What you need to do – Copy, word for word, each line of the data below from the first through the line containing "(SOC) 2.15 eV", and stop there.

Material for this exercise –
====
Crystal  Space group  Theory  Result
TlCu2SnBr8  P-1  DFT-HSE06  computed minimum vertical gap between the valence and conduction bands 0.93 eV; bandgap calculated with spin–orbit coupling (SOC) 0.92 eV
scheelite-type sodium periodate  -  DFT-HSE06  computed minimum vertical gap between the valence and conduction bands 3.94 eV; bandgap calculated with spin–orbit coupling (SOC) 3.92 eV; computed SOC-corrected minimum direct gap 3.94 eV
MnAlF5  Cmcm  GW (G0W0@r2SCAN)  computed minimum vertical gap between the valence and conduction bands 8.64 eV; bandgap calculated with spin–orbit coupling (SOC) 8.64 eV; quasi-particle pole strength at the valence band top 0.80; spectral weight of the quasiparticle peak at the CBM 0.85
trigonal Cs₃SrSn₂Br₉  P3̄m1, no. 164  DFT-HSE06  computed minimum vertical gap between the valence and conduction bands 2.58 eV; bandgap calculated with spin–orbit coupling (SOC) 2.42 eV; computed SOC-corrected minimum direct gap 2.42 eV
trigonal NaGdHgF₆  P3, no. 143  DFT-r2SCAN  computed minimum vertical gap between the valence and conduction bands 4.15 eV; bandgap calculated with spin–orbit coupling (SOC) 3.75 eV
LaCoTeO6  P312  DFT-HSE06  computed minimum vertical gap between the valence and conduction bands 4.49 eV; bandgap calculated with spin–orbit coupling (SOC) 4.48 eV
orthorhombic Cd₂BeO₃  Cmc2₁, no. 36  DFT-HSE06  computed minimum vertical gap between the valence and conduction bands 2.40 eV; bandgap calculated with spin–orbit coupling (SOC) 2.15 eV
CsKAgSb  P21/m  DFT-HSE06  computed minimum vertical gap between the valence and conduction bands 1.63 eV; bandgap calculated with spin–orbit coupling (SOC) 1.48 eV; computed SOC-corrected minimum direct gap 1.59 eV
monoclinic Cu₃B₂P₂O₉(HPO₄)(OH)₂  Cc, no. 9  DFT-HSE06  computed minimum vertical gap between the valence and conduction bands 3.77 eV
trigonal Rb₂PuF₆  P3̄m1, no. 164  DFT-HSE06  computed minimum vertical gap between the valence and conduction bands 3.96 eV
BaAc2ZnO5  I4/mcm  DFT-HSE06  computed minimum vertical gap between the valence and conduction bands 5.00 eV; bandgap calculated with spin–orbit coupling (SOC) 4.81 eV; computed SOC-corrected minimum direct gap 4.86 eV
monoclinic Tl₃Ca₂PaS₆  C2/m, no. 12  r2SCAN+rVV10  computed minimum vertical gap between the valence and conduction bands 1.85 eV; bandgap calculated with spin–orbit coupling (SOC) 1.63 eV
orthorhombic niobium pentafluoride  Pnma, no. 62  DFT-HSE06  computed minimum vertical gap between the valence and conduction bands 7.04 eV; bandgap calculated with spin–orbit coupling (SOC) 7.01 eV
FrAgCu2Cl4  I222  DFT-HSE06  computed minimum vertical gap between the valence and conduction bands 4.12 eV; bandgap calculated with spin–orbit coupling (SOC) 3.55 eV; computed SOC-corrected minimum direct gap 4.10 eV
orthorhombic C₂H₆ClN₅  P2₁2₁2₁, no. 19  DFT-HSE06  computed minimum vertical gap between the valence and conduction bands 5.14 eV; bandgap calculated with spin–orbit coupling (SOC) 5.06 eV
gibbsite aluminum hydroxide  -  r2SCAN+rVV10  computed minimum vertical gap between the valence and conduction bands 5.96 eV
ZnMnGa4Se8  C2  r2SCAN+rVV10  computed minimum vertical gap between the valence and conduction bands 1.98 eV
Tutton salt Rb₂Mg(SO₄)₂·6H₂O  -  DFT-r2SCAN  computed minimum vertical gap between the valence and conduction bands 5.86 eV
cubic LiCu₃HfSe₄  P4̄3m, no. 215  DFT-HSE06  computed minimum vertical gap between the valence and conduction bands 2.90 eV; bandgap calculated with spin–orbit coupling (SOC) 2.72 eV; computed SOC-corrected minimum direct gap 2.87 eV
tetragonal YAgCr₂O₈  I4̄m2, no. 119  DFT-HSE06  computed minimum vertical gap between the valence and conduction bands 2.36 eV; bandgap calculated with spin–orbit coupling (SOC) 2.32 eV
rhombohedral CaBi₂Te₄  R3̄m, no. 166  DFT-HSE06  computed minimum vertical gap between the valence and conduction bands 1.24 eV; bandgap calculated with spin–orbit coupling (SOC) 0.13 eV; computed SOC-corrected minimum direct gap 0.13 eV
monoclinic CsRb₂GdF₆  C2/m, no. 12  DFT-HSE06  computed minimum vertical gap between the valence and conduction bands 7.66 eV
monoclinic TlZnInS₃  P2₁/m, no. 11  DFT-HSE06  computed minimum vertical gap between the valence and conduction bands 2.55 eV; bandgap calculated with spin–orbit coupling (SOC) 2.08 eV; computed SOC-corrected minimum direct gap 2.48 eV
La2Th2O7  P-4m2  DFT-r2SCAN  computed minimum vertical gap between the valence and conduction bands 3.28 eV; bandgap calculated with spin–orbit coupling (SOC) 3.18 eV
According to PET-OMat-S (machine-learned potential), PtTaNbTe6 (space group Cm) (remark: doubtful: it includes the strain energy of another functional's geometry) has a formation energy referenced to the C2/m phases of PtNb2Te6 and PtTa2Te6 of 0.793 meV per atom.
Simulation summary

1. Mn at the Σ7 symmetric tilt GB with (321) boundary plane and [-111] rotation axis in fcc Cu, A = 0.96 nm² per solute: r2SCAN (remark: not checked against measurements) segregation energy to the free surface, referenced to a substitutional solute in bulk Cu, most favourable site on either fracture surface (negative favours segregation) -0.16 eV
====
Result –
Crystal  Space group  Theory  Result
TlCu2SnBr8  P-1  DFT-HSE06  computed minimum vertical gap between the valence and conduction bands 0.93 eV; bandgap calculated with spin–orbit coupling (SOC) 0.92 eV
scheelite-type sodium periodate  -  DFT-HSE06  computed minimum vertical gap between the valence and conduction bands 3.94 eV; bandgap calculated with spin–orbit coupling (SOC) 3.92 eV; computed SOC-corrected minimum direct gap 3.94 eV
MnAlF5  Cmcm  GW (G0W0@r2SCAN)  computed minimum vertical gap between the valence and conduction bands 8.64 eV; bandgap calculated with spin–orbit coupling (SOC) 8.64 eV; quasi-particle pole strength at the valence band top 0.80; spectral weight of the quasiparticle peak at the CBM 0.85
trigonal Cs₃SrSn₂Br₉  P3̄m1, no. 164  DFT-HSE06  computed minimum vertical gap between the valence and conduction bands 2.58 eV; bandgap calculated with spin–orbit coupling (SOC) 2.42 eV; computed SOC-corrected minimum direct gap 2.42 eV
trigonal NaGdHgF₆  P3, no. 143  DFT-r2SCAN  computed minimum vertical gap between the valence and conduction bands 4.15 eV; bandgap calculated with spin–orbit coupling (SOC) 3.75 eV
LaCoTeO6  P312  DFT-HSE06  computed minimum vertical gap between the valence and conduction bands 4.49 eV; bandgap calculated with spin–orbit coupling (SOC) 4.48 eV
orthorhombic Cd₂BeO₃  Cmc2₁, no. 36  DFT-HSE06  computed minimum vertical gap between the valence and conduction bands 2.40 eV; bandgap calculated with spin–orbit coupling (SOC) 2.15 eV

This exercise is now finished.